TASK PROMPT: Each line of the material below with the word "Pbam" is to be reported.

SUPPLIED MATERIAL:

Relaxed crystal structures

Pb8O5(AsO4)2 (C2/m), relaxed in r2SCAN:
{"group": "C2/m", "cell": {"a": 10.845, "b": 10.514, "c": 14.744, "beta": 98.08}, "sites": [["Pb", "4i", 0.0679, 0, 0.2171], ["Pb", "4i", 0.1729, 0, 0.6168], ["Pb", "4i", 0.2386, 0, 0.9831], ["Pb", "4i", 0.4271, 0, 0.8009], ["Pb", "8j", 0.0856, 0.2536, 0.4027], ["Pb", "8j", 0.1905, 0.233, 0.7957], ["As", "4g", 0, 0.2469, 0], ["As", "4i", 0.3432, 0, 0.4048], ["O", "4i", 0.1878, 0, 0.3671], ["O", "4i", 0.2286, 0, 0.8337], ["O", "4i", 0.3621, 0, 0.5205], ["O", "8j", 0.0318, 0.1408, 0.7093], ["O", "8j", 0.0747, 0.1533, 0.9309], ["O", "8j", 0.0974, 0.3674, 0.6388], ["O", "8j", 0.1046, 0.338, 0.067], ["O", "8j", 0.1869, 0.3586, 0.3052]]}

PbHfO3 (Pbam), relaxed in PBEsol:
{"group": "Pbam", "cell": {"a": 5.839, "b": 11.696, "c": 8.151}, "sites": [["Pb", "4g", 0.7047, 0.1237, 0], ["Pb", "4h", 0.7114, 0.1288, 0.5], ["Hf", "8i", 0.2427, 0.1243, 0.2497], ["O", "4g", 0.272, 0.1558, 0], ["O", "4h", 0.2954, 0.0955, 0.5], ["O", "8i", 0.0281, 0.2606, 0.2802], ["O", "4f", 0, 0.5, 0.2054], ["O", "4e", 0, 0, 0.2291]]}

PbZrO3 (Ima2), relaxed in r2SCAN:
{"group": "Ima2", "cell": {"a": 8.229, "b": 17.719, "c": 5.902}, "sites": [["Pb", "4b", 0.25, -0.0045, 0.456], ["Pb", "4b", 0.25, 0.1686, 0.0482], ["Pb", "4b", 0.25, 0.8311, 0.0594], ["Zr", "4a", 0, 0, 0.9957], ["Zr", "8c", 0, 0.1661, 0.5165], ["O", "4b", 0.25, 0.0235, 0.0488], ["O", "4b", 0.25, 0.1506, 0.4552], ["O", "4b", 0.25, 0.8132, 0.4802], ["O", "8c", 0.9541, 0.0795, 0.2682], ["O", "8c", 0.9775, 0.0871, 0.7677], ["O", "8c", 0.023, 0.2392, 0.2154]]}

PbZrO3 (Ima2), relaxed in PBEsol:
{"group": "Ima2", "cell": {"a": 8.185, "b": 17.635, "c": 5.863}, "sites": [["Pb", "4b", 0.25, -0.0037, 0.461], ["Pb", "4b", 0.25, 0.1682, 0.0426], ["Pb", "4b", 0.25, 0.832, 0.0544], ["Zr", "4a", 0, 0, 0.9972], ["Zr", "8c", -0.0001, 0.1663, 0.5146], ["O", "4b", 0.25, 0.0243, 0.0472], ["O", "4b", 0.25, 0.1492, 0.4559], ["O", "4b", 0.25, 0.812, 0.4805], ["O", "8c", 0.9534, 0.0793, 0.2687], ["O", "8c", 0.9754, 0.0874, 0.7684], ["O", "8c", 0.0246, 0.2389, 0.2146]]}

RESPONSE TO THE EXERCISE:
PbHfO3 (Pbam), relaxed in PBEsol:
{"group": "Pbam", "cell": {"a": 5.839, "b": 11.696, "c": 8.151}, "sites": [["Pb", "4g", 0.7047, 0.1237, 0], ["Pb", "4h", 0.7114, 0.1288, 0.5], ["Hf", "8i", 0.2427, 0.1243, 0.2497], ["O", "4g", 0.272, 0.1558, 0], ["O", "4h", 0.2954, 0.0955, 0.5], ["O", "8i", 0.0281, 0.2606, 0.2802], ["O", "4f", 0, 0.5, 0.2054], ["O", "4e", 0, 0, 0.2291]]}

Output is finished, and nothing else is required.